Task brief: Return, exactly and in full, the lines of the records below starting at the one with "Ti1 0 0 0.5" and ending at the one with "Bulk modulus (GPa): HSE06", and no other lines.

Stored data

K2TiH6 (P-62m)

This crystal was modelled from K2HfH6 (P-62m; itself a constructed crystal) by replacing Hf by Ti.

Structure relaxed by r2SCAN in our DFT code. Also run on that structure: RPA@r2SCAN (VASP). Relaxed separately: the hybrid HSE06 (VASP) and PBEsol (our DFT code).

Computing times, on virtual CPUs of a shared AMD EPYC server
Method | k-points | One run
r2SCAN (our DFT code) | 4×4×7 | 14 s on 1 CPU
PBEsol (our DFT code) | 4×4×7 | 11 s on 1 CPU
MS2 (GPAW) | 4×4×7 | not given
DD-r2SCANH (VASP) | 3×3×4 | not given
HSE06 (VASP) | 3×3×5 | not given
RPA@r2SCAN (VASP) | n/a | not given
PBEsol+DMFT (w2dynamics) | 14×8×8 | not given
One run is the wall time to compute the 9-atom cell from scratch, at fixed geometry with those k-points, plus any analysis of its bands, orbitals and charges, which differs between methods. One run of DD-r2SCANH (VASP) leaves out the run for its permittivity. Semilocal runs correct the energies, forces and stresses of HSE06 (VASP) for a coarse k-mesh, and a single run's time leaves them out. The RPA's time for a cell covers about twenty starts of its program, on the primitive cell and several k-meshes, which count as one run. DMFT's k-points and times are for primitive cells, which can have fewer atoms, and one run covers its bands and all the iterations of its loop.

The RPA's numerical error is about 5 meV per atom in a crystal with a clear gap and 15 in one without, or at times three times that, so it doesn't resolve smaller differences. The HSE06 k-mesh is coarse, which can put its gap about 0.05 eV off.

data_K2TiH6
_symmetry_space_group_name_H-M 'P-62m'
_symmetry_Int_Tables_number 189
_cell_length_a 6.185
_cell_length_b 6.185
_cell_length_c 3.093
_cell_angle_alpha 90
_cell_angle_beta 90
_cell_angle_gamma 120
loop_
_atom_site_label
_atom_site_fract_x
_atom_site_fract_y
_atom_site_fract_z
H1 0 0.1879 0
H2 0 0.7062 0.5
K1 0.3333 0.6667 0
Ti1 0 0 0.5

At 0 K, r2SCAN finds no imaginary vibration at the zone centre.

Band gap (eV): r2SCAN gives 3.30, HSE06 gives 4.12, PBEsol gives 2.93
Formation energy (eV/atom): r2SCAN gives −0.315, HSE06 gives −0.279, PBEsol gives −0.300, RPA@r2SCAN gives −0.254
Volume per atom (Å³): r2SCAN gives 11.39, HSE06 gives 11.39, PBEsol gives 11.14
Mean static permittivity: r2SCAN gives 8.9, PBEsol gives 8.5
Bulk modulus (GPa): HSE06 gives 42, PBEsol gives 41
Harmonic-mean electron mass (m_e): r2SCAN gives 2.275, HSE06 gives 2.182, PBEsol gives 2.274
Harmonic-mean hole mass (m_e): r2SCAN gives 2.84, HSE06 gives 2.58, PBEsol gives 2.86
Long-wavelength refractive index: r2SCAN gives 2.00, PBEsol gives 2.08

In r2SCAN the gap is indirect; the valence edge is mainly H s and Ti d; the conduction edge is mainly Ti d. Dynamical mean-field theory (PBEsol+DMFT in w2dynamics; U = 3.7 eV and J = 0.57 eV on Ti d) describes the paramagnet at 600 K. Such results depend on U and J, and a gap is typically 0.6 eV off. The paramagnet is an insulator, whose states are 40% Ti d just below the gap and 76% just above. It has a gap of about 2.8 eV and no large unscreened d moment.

Result below:
Ti1 0 0 0.5

At 0 K, r2SCAN finds no imaginary vibration at the zone centre.

Band gap (eV): r2SCAN gives 3.30, HSE06 gives 4.12, PBEsol gives 2.93
Formation energy (eV/atom): r2SCAN gives −0.315, HSE06 gives −0.279, PBEsol gives −0.300, RPA@r2SCAN gives −0.254
Volume per atom (Å³): r2SCAN gives 11.39, HSE06 gives 11.39, PBEsol gives 11.14
Mean static permittivity: r2SCAN gives 8.9, PBEsol gives 8.5
Bulk modulus (GPa): HSE06 gives 42, PBEsol gives 41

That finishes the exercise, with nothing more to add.